Return only those lines of the records below in which "hexagonal" appears.

## [Material provided]

============================================================

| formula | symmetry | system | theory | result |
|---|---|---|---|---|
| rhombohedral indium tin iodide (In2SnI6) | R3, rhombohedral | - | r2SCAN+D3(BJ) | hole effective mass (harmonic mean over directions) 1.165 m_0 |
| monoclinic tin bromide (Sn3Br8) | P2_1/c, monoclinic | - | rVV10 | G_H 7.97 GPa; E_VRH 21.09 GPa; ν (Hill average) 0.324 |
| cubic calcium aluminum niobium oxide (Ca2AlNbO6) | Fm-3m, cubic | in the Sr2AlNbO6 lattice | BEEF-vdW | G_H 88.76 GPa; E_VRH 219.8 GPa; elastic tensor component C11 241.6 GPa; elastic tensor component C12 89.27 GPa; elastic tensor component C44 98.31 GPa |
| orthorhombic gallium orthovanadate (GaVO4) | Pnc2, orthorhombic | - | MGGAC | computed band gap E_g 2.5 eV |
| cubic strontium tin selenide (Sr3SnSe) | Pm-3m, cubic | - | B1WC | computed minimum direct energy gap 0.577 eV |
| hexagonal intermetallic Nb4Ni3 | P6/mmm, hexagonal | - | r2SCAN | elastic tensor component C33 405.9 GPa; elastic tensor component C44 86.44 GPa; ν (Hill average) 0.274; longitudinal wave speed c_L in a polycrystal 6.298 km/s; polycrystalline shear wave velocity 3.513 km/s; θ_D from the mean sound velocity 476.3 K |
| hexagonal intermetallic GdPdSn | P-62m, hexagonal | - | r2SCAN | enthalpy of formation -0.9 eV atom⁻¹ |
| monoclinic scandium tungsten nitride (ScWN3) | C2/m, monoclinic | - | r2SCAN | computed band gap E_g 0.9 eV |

============================================================

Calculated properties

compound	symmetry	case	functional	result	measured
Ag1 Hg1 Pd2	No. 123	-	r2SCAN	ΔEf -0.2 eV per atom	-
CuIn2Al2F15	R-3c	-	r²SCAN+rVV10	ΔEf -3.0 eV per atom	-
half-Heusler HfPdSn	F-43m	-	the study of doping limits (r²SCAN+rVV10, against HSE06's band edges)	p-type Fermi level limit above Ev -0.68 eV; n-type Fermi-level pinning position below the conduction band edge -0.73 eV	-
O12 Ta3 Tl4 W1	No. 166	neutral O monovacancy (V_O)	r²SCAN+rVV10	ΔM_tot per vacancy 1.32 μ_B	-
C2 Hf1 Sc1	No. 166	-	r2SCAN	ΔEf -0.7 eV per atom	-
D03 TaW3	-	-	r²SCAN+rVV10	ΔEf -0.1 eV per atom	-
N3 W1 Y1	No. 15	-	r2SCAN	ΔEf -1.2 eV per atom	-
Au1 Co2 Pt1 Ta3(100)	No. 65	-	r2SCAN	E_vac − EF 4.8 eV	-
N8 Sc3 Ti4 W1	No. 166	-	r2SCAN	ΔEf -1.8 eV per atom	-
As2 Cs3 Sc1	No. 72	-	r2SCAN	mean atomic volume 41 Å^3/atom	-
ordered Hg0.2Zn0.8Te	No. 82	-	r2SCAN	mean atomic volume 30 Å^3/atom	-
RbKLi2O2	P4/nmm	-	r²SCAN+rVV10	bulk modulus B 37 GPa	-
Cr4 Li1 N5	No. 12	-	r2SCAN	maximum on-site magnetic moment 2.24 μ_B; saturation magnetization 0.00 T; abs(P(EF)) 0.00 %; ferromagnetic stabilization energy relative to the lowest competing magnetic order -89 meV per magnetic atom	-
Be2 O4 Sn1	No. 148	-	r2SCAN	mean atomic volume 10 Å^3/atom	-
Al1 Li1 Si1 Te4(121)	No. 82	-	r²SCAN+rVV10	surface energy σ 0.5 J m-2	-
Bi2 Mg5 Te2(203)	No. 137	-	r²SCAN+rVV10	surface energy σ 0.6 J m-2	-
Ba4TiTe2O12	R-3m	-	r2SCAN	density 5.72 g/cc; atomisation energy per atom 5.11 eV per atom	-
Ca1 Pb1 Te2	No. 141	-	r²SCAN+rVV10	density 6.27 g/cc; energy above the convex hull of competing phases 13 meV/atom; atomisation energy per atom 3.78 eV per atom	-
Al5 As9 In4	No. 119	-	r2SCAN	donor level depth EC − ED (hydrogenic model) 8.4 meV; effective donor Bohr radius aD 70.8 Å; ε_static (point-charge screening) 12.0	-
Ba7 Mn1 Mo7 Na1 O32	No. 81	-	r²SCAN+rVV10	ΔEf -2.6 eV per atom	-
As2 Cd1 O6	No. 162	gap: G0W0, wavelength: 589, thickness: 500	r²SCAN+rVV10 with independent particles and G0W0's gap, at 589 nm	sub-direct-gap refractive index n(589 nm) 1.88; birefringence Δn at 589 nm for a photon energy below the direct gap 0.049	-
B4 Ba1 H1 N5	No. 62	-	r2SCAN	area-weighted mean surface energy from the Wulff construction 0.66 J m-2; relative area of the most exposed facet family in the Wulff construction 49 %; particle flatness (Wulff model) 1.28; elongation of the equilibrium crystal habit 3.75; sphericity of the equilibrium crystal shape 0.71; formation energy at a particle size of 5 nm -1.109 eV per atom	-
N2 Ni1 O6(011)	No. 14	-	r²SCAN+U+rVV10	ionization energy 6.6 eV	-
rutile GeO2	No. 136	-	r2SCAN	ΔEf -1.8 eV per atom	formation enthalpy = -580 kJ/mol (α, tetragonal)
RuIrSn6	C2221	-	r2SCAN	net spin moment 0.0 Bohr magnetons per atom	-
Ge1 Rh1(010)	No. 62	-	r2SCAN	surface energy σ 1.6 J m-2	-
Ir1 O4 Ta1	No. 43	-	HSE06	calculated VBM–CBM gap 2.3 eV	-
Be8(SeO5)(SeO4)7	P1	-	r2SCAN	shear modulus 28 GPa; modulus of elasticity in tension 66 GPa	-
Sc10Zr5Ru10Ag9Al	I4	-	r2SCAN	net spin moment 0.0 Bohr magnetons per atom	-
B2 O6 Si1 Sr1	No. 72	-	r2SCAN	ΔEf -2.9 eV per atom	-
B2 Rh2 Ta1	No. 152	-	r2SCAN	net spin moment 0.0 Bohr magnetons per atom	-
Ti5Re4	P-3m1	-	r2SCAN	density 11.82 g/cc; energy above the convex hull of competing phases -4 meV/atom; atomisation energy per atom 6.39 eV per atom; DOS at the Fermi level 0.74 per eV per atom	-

============================================================

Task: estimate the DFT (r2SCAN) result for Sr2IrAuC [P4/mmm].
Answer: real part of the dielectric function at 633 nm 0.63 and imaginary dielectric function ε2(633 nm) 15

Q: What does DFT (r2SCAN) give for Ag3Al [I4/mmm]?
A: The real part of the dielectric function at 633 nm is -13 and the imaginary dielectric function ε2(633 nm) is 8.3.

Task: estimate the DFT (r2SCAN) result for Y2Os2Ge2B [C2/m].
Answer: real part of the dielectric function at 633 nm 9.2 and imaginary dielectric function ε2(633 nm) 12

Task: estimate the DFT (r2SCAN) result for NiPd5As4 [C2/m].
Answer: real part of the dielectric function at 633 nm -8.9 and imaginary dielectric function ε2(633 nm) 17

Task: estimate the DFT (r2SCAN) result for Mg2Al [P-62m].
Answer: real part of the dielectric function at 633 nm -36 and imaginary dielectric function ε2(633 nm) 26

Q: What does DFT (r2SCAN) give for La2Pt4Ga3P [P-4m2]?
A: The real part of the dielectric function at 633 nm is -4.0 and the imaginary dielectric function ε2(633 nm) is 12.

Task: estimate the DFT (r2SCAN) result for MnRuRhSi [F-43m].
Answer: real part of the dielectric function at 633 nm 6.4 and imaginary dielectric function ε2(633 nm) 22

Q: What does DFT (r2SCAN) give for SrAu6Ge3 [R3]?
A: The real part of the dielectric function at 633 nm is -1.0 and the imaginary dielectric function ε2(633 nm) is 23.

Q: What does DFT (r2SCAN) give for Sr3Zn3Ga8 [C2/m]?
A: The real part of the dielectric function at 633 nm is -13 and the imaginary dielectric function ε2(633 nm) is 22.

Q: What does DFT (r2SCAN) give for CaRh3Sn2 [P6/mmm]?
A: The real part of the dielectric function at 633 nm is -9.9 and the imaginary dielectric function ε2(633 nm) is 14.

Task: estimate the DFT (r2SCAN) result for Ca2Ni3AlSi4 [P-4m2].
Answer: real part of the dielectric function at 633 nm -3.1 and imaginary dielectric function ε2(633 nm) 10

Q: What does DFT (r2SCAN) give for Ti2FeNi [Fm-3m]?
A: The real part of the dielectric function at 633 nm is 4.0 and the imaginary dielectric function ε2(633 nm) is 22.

============================================================

## [Your response]
| hexagonal intermetallic Nb4Ni3 | P6/mmm, hexagonal | - | r2SCAN | elastic tensor component C33 405.9 GPa; elastic tensor component C44 86.44 GPa; ν (Hill average) 0.274; longitudinal wave speed c_L in a polycrystal 6.298 km/s; polycrystalline shear wave velocity 3.513 km/s; θ_D from the mean sound velocity 476.3 K |
| hexagonal intermetallic GdPdSn | P-62m, hexagonal | - | r2SCAN | enthalpy of formation -0.9 eV atom⁻¹ |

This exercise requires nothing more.